# Aim of the task
Print, from the listing below, the lines starting at the line containing "r²SCAN run on RbNdSi(CN2)4" and ending at the line containing "r²SCAN run on HfNb3C2As2", exactly as they stand, and print nothing else.

# Study material
::::
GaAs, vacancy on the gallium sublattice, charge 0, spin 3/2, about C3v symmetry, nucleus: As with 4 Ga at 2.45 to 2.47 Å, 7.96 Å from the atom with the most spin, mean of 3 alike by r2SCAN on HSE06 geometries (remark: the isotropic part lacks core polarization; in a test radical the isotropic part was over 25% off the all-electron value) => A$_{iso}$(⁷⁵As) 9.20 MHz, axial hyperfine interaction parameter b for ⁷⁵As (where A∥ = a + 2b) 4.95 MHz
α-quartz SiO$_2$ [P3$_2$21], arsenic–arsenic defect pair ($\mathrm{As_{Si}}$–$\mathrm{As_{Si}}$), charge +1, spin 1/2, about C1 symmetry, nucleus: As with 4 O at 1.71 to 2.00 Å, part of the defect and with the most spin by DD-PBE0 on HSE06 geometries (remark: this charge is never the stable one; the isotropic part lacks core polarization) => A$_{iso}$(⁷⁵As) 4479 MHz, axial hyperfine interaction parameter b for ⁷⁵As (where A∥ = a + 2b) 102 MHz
::::
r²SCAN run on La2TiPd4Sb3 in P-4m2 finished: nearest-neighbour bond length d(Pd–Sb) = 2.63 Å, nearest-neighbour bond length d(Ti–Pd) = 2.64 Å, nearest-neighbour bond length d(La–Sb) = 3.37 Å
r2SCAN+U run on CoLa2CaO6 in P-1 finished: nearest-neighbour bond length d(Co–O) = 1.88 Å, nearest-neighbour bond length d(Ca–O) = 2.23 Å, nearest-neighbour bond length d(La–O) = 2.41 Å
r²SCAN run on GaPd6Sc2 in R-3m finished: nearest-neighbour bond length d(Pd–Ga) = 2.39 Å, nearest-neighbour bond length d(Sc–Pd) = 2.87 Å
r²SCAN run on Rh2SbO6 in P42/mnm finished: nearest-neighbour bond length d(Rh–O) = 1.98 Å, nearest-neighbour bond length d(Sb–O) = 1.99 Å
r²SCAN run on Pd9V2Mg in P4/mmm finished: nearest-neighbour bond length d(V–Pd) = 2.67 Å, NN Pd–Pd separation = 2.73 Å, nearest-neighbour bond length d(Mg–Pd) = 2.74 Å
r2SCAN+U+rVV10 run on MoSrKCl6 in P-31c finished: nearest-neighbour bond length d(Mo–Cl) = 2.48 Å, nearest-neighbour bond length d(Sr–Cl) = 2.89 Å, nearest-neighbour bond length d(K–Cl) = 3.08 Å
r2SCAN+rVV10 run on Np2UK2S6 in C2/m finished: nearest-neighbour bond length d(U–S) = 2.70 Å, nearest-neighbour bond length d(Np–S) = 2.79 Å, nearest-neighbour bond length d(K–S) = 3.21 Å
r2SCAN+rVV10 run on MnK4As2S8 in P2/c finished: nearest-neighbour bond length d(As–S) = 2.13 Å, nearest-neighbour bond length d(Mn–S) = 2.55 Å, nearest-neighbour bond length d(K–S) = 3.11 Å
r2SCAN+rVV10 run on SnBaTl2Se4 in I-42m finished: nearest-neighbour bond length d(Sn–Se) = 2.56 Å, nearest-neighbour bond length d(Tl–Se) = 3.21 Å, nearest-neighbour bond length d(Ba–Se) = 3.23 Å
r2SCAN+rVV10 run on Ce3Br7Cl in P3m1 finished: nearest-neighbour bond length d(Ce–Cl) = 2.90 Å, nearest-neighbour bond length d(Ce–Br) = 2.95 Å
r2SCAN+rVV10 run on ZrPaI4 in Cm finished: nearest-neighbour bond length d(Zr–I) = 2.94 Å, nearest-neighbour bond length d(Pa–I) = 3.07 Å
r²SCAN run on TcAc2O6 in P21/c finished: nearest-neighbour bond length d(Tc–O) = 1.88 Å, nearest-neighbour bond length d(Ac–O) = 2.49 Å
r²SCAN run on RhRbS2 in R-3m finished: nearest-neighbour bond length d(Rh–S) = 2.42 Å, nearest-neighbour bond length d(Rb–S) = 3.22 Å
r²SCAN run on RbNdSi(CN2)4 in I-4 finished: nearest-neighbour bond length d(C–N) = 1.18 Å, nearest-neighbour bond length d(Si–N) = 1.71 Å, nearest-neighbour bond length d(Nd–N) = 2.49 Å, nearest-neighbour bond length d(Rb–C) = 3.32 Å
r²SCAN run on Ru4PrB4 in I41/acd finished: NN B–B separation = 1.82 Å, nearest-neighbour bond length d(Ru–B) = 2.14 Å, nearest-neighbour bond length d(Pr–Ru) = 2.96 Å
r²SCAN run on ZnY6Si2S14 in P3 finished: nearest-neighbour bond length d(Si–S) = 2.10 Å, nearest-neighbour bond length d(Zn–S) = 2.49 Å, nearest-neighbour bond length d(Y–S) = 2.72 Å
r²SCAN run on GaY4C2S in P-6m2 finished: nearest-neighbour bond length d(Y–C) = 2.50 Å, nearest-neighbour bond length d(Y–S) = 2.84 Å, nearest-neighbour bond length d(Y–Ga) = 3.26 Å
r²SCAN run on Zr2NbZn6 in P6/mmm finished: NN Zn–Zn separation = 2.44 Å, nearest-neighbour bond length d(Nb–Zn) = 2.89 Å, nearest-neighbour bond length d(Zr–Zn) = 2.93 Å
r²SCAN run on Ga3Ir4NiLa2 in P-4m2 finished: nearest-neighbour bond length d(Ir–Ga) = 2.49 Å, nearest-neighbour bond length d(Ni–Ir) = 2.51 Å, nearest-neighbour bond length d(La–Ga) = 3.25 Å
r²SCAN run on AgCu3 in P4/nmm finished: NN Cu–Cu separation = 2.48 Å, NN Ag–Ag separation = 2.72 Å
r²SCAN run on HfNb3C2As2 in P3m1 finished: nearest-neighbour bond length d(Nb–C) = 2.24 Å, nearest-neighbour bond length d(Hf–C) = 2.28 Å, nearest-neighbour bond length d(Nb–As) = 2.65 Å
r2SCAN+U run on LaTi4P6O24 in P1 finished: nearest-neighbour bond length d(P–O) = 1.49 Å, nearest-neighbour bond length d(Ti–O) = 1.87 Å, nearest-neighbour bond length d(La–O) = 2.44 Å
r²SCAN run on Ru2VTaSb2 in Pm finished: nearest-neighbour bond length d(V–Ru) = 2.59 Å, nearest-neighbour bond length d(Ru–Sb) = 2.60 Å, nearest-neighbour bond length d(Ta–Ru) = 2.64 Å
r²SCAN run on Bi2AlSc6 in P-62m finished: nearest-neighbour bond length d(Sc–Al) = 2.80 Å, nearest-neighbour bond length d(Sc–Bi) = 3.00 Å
::::
# Response for this exercise
r²SCAN run on RbNdSi(CN2)4 in I-4 finished: nearest-neighbour bond length d(C–N) = 1.18 Å, nearest-neighbour bond length d(Si–N) = 1.71 Å, nearest-neighbour bond length d(Nd–N) = 2.49 Å, nearest-neighbour bond length d(Rb–C) = 3.32 Å
r²SCAN run on Ru4PrB4 in I41/acd finished: NN B–B separation = 1.82 Å, nearest-neighbour bond length d(Ru–B) = 2.14 Å, nearest-neighbour bond length d(Pr–Ru) = 2.96 Å
r²SCAN run on ZnY6Si2S14 in P3 finished: nearest-neighbour bond length d(Si–S) = 2.10 Å, nearest-neighbour bond length d(Zn–S) = 2.49 Å, nearest-neighbour bond length d(Y–S) = 2.72 Å
r²SCAN run on GaY4C2S in P-6m2 finished: nearest-neighbour bond length d(Y–C) = 2.50 Å, nearest-neighbour bond length d(Y–S) = 2.84 Å, nearest-neighbour bond length d(Y–Ga) = 3.26 Å
r²SCAN run on Zr2NbZn6 in P6/mmm finished: NN Zn–Zn separation = 2.44 Å, nearest-neighbour bond length d(Nb–Zn) = 2.89 Å, nearest-neighbour bond length d(Zr–Zn) = 2.93 Å
r²SCAN run on Ga3Ir4NiLa2 in P-4m2 finished: nearest-neighbour bond length d(Ir–Ga) = 2.49 Å, nearest-neighbour bond length d(Ni–Ir) = 2.51 Å, nearest-neighbour bond length d(La–Ga) = 3.25 Å
r²SCAN run on AgCu3 in P4/nmm finished: NN Cu–Cu separation = 2.48 Å, NN Ag–Ag separation = 2.72 Å
r²SCAN run on HfNb3C2As2 in P3m1 finished: nearest-neighbour bond length d(Nb–C) = 2.24 Å, nearest-neighbour bond length d(Hf–C) = 2.28 Å, nearest-neighbour bond length d(Nb–As) = 2.65 Å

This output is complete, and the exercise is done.